_YOUR GOAL_.
In the material below, find the line containing "- Fe6Mn3PdNi2 [P4/mmm]: SevenNet-0" and the line containing "- SrCuGe3 [I4mm], on", then reproduce exactly both of them and every line between, and nothing else.

_RECORDS TO PROCESS_.

r2SCAN run on monoclinic Y-Mn-Ni compound Y3Mn2Ni7 in #12, cobalt substituting for manganese, 1 in 6 finished: density of states within about 0.4 eV of the Fermi energy = 0.695 states/eV per atom, spin polarisation near the Fermi level = -31.89 %, total spin moment per cell = 23.01 μ_B, highest spin moment of any atom = 3.588 μ_B
r2SCAN+SOC run on trigonal PtSeTe in #156, neutral vacancy on the tellurium sublattice (site 4 of 4), 36-atom cell finished: density of states within about 0.4 eV of the Fermi energy = 0.346 states/eV per atom
MS0 run on hexagonal palladium molybdenum phosphide (PdMoP2) in #194, neutral native phosphorus interstitial, 32-atom cell finished: density of states within about 0.4 eV of the Fermi energy = 0.313 states/eV per atom
r2SCAN run on Nb5Al in C2/m, Sn substituting for Al, 1 in 4 finished: density of states within about 0.4 eV of the Fermi energy = 0.861 states/eV per atom
r2SCAN run on tetragonal Ta-Ti-W-Mo compound Ta2Ti5WMo4 in #139 finished: density of states within about 0.4 eV of the Fermi energy = 1.306 states/eV per atom
BEEF-vdW run on IrNiSe4 in C2/m, Te substituting for Se (next to 2 Ir and 1 Ni), 1 in 24 finished: density of states within about 0.4 eV of the Fermi energy = 0.521 states/eV per atom
r2SCAN run on tetragonal Pt-Cu-Al compound PtCu2Al in #123, neutral platinum-on-copper antisite defect, 32-atom cell finished: density of states within about 0.4 eV of the Fermi energy = 0.333 states/eV per atom
PBEsol run on tetragonal Hf-Ti-Cu compound HfTiCu in #123, zirconium substituting for hafnium, 1 in 8 finished: density of states within about 0.4 eV of the Fermi energy = 0.732 states/eV per atom
PBEsol run on orthorhombic Y-Au compound YAu3 in #59 finished: density of states within about 0.4 eV of the Fermi energy = 0.354 states/eV per atom
r2SCAN run on Co3Ni4Cu in P4mm, Rh substituting for Co (next to 8 Co and 4 Cu), 8.33% Rh finished: density of states within about 0.4 eV of the Fermi energy = 0.919 states/eV per atom, spin polarisation near the Fermi level = -70.49 %, total spin moment per cell = 32.77 μ_B, highest spin moment of any atom = 1.991 μ_B
vdW-DF3-opt1 run on orthorhombic scandium niobium phosphide (ScNbP) in #62 finished: density of states within about 0.4 eV of the Fermi energy = 0.508 states/eV per atom
HSE06 run on hexagonal vanadium gallium carbide (V2GaC) in #194, sulfur substituting for carbon, 1 in 8 finished: density of states within about 0.4 eV of the Fermi energy = 0.437 states/eV per atom
PBEsol run on monoclinic cobalt chromium oxide (CoCrO4) in #15 (remark: doubtful: the moment doesn't fit the electron count, so bands are partly filled on this k-mesh) finished: density of states within about 0.4 eV of the Fermi energy = 0.500 states/eV per atom, spin polarisation near the Fermi level = 25.01 %, highest spin moment of any atom = 0.393 μ_B
HISS run on monoclinic tungsten phosphide (WP2) in #12, iridium substituting for tungsten, 1 in 12 finished: density of states within about 0.4 eV of the Fermi energy = 0.162 states/eV per atom
optB88-vdW run on hexagonal niobium selenide (NbSe2) in #194, germanium substituting for selenium (site 2 of 2), 1 in 32 finished: density of states within about 0.4 eV of the Fermi energy = 0.629 states/eV per atom
LDA run on tetragonal In4GeS3 in #139 (remark: doubtful) finished: density of states within about 0.4 eV of the Fermi energy = 0.259 states/eV per atom
PBEsol run on hexagonal Yb-Cd compound YbCd2 in #194 finished: density of states within about 0.4 eV of the Fermi energy = 3.485 states/eV per atom
LDA run on hexagonal Ti4InGeN2 in #187, sulfur substituting for nitrogen, 1 in 8 finished: density of states within about 0.4 eV of the Fermi energy = 0.608 states/eV per atom
r2SCAN+D3(BJ)-ATM+SOC run on hexagonal Zr-Ga-Bi compound Zr10Ga3Bi3 in #189, neutral gallium-on-zirconium antisite defect (next to 3 Bi, 2 Ga and 10 Zr), 32-atom cell finished: density of states within about 0.4 eV of the Fermi energy = 0.631 states/eV per atom
HSE06 run on triclinic CaLa2RhS5O in #1 finished: density of states within about 0.4 eV of the Fermi energy = 0.107 states/eV per atom
r2SCAN run on FeNi5 in Amm2 finished: density of states within about 0.4 eV of the Fermi energy = 0.996 states/eV per atom, spin polarisation near the Fermi level = -70.39 %, highest spin moment of any atom = 3.035 μ_B
PBEsol run on tetragonal Ag3GeS4 in #121, neutral helium in an interstitial position, 32-atom cell finished: density of states within about 0.4 eV of the Fermi energy = 0.494 states/eV per atom
PBEsol run on rhombohedral titanium zirconium carbide (Ti4Zr2C5) in #166, neutral vacancy on the carbon sublattice (5-fold site), 33-atom cell finished: density of states within about 0.4 eV of the Fermi energy = 0.570 states/eV per atom
r2SCAN+rVV10 run on tetragonal Pt-Ni compound PtNi3 in #139, neutral vacancy on the nickel sublattice (site 3 of 3), 32-atom cell finished: density of states within about 0.4 eV of the Fermi energy = 1.068 states/eV per atom, spin polarisation near the Fermi level = -73.60 %, total spin moment per cell = 21.76 μ_B, highest spin moment of any atom = 0.998 μ_B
First-principles data

- TiNb2Ga3 [Cmmm]: MACE-MPA-0 (machine-learned potential) shear modulus (Hill average) 60.15 GPa, Young's modulus (Hill average) 159.5 GPa, Poisson's ratio (Hill average) 0.326, longitudinal speed of sound in a polycrystal 5.557 km/s, transverse speed of sound in a polycrystal 2.824 km/s, elastic Debye temperature 372.0 K
- CaTi2In4 [I4/mmm]: PET-OMat-S (machine-learned potential) shear modulus (Hill average) 30.82 GPa, Young's modulus (Hill average) 79.04 GPa, elastic constant C11 90.39 GPa, elastic constant C12 45.75 GPa, elastic constant C13 46.35 GPa, elastic constant C33 87.51 GPa
- Ga2AlNP2 [P3m1]: SevenNet-0 (machine-learned potential) shear modulus (Hill average) 29.72 GPa, Young's modulus (Hill average) 79.73 GPa, elastic constant C11 122.6 GPa, elastic constant C12 73.36 GPa, elastic constant C13 56.10 GPa, elastic constant C33 136.7 GPa
- Co5Ir [P4/mmm]: MACE-MPA-0 (machine-learned potential) shear modulus (Hill average) 114.4 GPa, Young's modulus (Hill average) 292.7 GPa, elastic constant C11 394.4 GPa, elastic constant C12 96.48 GPa, elastic constant C13 179.8 GPa, elastic constant C33 285.3 GPa
- Sc4Ag2ZnAl [R-3m]: PET-OMat-S (machine-learned potential) shear modulus (Hill average) 32.14 GPa, Young's modulus (Hill average) 84.46 GPa, elastic constant C11 133.3 GPa, elastic constant C12 54.58 GPa, elastic constant C13 39.61 GPa, elastic constant C33 147.3 GPa
- ordered In0.5Ga0.5P [Pmm2]: PET-OMat-S (machine-learned potential) (remark: doubtful: the cell is unstable against strain in DFT) shear modulus (Hill average) 20.93 GPa, Young's modulus (Hill average) 56.20 GPa, Poisson's ratio (Hill average) 0.342, longitudinal speed of sound in a polycrystal 4.061 km/s, transverse speed of sound in a polycrystal 1.988 km/s, elastic Debye temperature 247.8 K
- HgGaSbTe [R3m]: SevenNet-l3i5 (machine-learned potential) shear modulus (Hill average) 13.26 GPa, Young's modulus (Hill average) 34.88 GPa, elastic constant C11 52.76 GPa, elastic constant C12 24.16 GPa, elastic constant C13 18.57 GPa, elastic constant C33 54.71 GPa
- Fe6Mn3PdNi2 [P4/mmm]: SevenNet-0 (machine-learned potential) shear modulus (Hill average) 82.12 GPa, Young's modulus (Hill average) 219.7 GPa, elastic constant C11 380.8 GPa, elastic constant C12 77.90 GPa, elastic constant C13 208.4 GPa, elastic constant C33 285.7 GPa
- CaAg4P2 [R-3m]: PET-MAD-S 1.6 (machine-learned potential) shear modulus (Hill average) 24.17 GPa, Young's modulus (Hill average) 64.93 GPa, elastic constant C11 129.5 GPa, elastic constant C12 67.29 GPa, elastic constant C13 36.27 GPa, elastic constant C33 97.81 GPa
- SrCuGe3 [I4mm], on the lattice of SrPdGe3: PET-OMAD-S (machine-learned potential) shear modulus (Hill average) 22.71 GPa, Young's modulus (Hill average) 60.05 GPa, elastic constant C11 78.48 GPa, elastic constant C12 58.09 GPa, elastic constant C13 37.23 GPa, elastic constant C33 85.76 GPa
- Zr2BC [Cmcm], keeping the Zr2BN lattice: PET-OMat-S (machine-learned potential) shear modulus (Hill average) 130.1 GPa, Young's modulus (Hill average) 325.4 GPa, Poisson's ratio (Hill average) 0.251, longitudinal speed of sound in a polycrystal 7.704 km/s, transverse speed of sound in a polycrystal 4.444 km/s, elastic Debye temperature 625.7 K
- Cs4Ta3NbO12 [Im-3m]: SevenNet-0 (machine-learned potential) shear modulus (Hill average) 113.1 GPa, Young's modulus (Hill average) 279.2 GPa, elastic constant C11 339.8 GPa, elastic constant C12 92.59 GPa, elastic constant C44 106.6 GPa, Poisson's ratio (Hill average) 0.234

_EXERCISE OUTPUT_.
- Fe6Mn3PdNi2 [P4/mmm]: SevenNet-0 (machine-learned potential) shear modulus (Hill average) 82.12 GPa, Young's modulus (Hill average) 219.7 GPa, elastic constant C11 380.8 GPa, elastic constant C12 77.90 GPa, elastic constant C13 208.4 GPa, elastic constant C33 285.7 GPa
- CaAg4P2 [R-3m]: PET-MAD-S 1.6 (machine-learned potential) shear modulus (Hill average) 24.17 GPa, Young's modulus (Hill average) 64.93 GPa, elastic constant C11 129.5 GPa, elastic constant C12 67.29 GPa, elastic constant C13 36.27 GPa, elastic constant C33 97.81 GPa
- SrCuGe3 [I4mm], on the lattice of SrPdGe3: PET-OMAD-S (machine-learned potential) shear modulus (Hill average) 22.71 GPa, Young's modulus (Hill average) 60.05 GPa, elastic constant C11 78.48 GPa, elastic constant C12 58.09 GPa, elastic constant C13 37.23 GPa, elastic constant C33 85.76 GPa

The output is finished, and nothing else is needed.